Retype only the stretch of lines that starts with the line containing "According to r2SCAN, Na2AgYF6" and ends with the last line of the records, both included, exactly.

───

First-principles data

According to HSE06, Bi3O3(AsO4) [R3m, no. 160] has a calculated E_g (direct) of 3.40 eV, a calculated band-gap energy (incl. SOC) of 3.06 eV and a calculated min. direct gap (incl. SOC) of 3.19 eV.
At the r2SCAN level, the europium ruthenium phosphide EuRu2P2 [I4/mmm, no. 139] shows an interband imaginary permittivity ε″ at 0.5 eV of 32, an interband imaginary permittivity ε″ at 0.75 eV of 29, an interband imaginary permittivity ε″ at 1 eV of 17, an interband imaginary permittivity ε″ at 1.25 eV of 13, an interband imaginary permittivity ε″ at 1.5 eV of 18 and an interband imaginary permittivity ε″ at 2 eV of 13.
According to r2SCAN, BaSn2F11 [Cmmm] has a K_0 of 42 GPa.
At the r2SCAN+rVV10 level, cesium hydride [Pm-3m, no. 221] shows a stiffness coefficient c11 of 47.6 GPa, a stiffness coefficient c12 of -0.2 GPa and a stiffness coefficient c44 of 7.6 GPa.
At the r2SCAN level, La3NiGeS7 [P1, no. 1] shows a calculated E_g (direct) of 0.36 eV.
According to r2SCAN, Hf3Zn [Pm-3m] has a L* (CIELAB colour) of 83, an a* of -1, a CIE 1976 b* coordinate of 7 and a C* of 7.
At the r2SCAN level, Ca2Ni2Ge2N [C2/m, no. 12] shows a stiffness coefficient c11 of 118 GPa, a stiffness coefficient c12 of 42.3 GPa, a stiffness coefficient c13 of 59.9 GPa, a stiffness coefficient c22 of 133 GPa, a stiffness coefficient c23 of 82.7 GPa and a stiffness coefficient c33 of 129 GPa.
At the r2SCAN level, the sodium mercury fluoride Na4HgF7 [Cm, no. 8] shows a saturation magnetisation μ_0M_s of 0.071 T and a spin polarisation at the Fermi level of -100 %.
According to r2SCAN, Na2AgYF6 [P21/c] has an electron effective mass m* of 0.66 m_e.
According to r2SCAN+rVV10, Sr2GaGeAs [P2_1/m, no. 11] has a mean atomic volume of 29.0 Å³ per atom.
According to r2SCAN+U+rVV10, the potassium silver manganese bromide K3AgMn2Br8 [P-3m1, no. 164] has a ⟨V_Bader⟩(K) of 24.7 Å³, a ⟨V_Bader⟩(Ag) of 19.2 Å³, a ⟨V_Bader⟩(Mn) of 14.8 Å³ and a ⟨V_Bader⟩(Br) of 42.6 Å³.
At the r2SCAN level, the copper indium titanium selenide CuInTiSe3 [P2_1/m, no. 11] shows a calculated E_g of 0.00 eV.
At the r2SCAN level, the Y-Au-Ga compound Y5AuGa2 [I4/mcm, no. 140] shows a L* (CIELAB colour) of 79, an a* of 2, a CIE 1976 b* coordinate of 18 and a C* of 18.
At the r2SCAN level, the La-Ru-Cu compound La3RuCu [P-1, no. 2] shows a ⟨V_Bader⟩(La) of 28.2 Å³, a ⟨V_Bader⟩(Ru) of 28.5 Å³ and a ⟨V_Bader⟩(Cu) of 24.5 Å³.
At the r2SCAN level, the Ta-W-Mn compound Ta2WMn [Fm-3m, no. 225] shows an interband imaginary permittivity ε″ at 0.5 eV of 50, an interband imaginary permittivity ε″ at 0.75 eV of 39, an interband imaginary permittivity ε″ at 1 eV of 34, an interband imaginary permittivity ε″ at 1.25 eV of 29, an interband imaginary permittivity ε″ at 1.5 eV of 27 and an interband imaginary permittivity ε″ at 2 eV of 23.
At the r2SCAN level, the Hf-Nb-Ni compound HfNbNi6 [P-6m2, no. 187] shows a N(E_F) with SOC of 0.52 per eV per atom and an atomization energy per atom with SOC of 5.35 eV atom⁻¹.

───

▶ **SOLVED PROBLEM**
According to r2SCAN, Na2AgYF6 [P21/c] has an electron effective mass m* of 0.66 m_e.
According to r2SCAN+rVV10, Sr2GaGeAs [P2_1/m, no. 11] has a mean atomic volume of 29.0 Å³ per atom.
According to r2SCAN+U+rVV10, the potassium silver manganese bromide K3AgMn2Br8 [P-3m1, no. 164] has a ⟨V_Bader⟩(K) of 24.7 Å³, a ⟨V_Bader⟩(Ag) of 19.2 Å³, a ⟨V_Bader⟩(Mn) of 14.8 Å³ and a ⟨V_Bader⟩(Br) of 42.6 Å³.
At the r2SCAN level, the copper indium titanium selenide CuInTiSe3 [P2_1/m, no. 11] shows a calculated E_g of 0.00 eV.
At the r2SCAN level, the Y-Au-Ga compound Y5AuGa2 [I4/mcm, no. 140] shows a L* (CIELAB colour) of 79, an a* of 2, a CIE 1976 b* coordinate of 18 and a C* of 18.
At the r2SCAN level, the La-Ru-Cu compound La3RuCu [P-1, no. 2] shows a ⟨V_Bader⟩(La) of 28.2 Å³, a ⟨V_Bader⟩(Ru) of 28.5 Å³ and a ⟨V_Bader⟩(Cu) of 24.5 Å³.
At the r2SCAN level, the Ta-W-Mn compound Ta2WMn [Fm-3m, no. 225] shows an interband imaginary permittivity ε″ at 0.5 eV of 50, an interband imaginary permittivity ε″ at 0.75 eV of 39, an interband imaginary permittivity ε″ at 1 eV of 34, an interband imaginary permittivity ε″ at 1.25 eV of 29, an interband imaginary permittivity ε″ at 1.5 eV of 27 and an interband imaginary permittivity ε″ at 2 eV of 23.
At the r2SCAN level, the Hf-Nb-Ni compound HfNbNi6 [P-6m2, no. 187] shows a N(E_F) with SOC of 0.52 per eV per atom and an atomization energy per atom with SOC of 5.35 eV atom⁻¹.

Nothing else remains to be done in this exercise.